**TASK ITEM**
Read the data below line by line and copy each one with "remark" in it.
*** Begin section ***
DFT results

Formula, Space group, System, Functional, Thermopower at 900 K for a doping level of 1e+18 cm⁻³ [μV K⁻¹], Thermopower at 900 K for a doping level of 1e+19 cm⁻³ [μV K⁻¹], Thermopower at 900 K for a doping level of 1e+20 cm⁻³ [μV K⁻¹]
Cd4TeSeS2, "I-42m, tetragonal", electrons, HSE06 + SOC, -388, -201, -71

Calculated properties

According to HSE06-D3(BJ)//r²SCAN+rVV10, the reaction Hf(NMe2)4 → Hf(NMe2)3* + NMe2* (Hf(NMe2)4 = tetrakis(dimethylamido)hafnium) at a full inhibitor layer of aniline (bound by aniline + OH* → C6H6N* + H2O; 4.2 per nm²) on Cu2O(100) slab with 5.6 bridge-bonded OH per nm² (native Cu oxide model) (cell footprint 1.43 nm²) (remark: not checked against measurements; from a constrained structure, not a true saddle) has a transition-state energy relative to the separated reactants of 5.14 eV and a transition-state energy relative to the adsorbed state of 5.89 eV.
At the DD-r²SCAN level, S on C's site in 4H-SiC (space group P63mc) (on the hexagonal site of C, net spin 1 μB at charge +1 and 0 μB at charge 0) (remark: such values missed their lab check) shows a vertical photoluminescence energy for electron capture at charge +1 of 0.14 eV, a vertical photoionisation energy for electron release from charge state 0 of 1.16 eV, a vertical transition energy for radiative hole capture, initial charge state 0 of 2.34 eV and a vertical optical transition energy for hole ionization at q = +1 of 3.36 eV.
According to r²SCAN-D4//ωB97X-D3(BJ), the gas-phase ion-pair formation e⁻ + Sb(NH2)3 → Sb(NH2)2⁺ + NH2⁻ + e⁻ (remark: not checked against measurements) has a thermochemical reaction threshold ΔE(0 K) of 8.65 eV.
*** End section ***
**EXERCISE ANSWER**
According to HSE06-D3(BJ)//r²SCAN+rVV10, the reaction Hf(NMe2)4 → Hf(NMe2)3* + NMe2* (Hf(NMe2)4 = tetrakis(dimethylamido)hafnium) at a full inhibitor layer of aniline (bound by aniline + OH* → C6H6N* + H2O; 4.2 per nm²) on Cu2O(100) slab with 5.6 bridge-bonded OH per nm² (native Cu oxide model) (cell footprint 1.43 nm²) (remark: not checked against measurements; from a constrained structure, not a true saddle) has a transition-state energy relative to the separated reactants of 5.14 eV and a transition-state energy relative to the adsorbed state of 5.89 eV.
At the DD-r²SCAN level, S on C's site in 4H-SiC (space group P63mc) (on the hexagonal site of C, net spin 1 μB at charge +1 and 0 μB at charge 0) (remark: such values missed their lab check) shows a vertical photoluminescence energy for electron capture at charge +1 of 0.14 eV, a vertical photoionisation energy for electron release from charge state 0 of 1.16 eV, a vertical transition energy for radiative hole capture, initial charge state 0 of 2.34 eV and a vertical optical transition energy for hole ionization at q = +1 of 3.36 eV.
According to r²SCAN-D4//ωB97X-D3(BJ), the gas-phase ion-pair formation e⁻ + Sb(NH2)3 → Sb(NH2)2⁺ + NH2⁻ + e⁻ (remark: not checked against measurements) has a thermochemical reaction threshold ΔE(0 K) of 8.65 eV.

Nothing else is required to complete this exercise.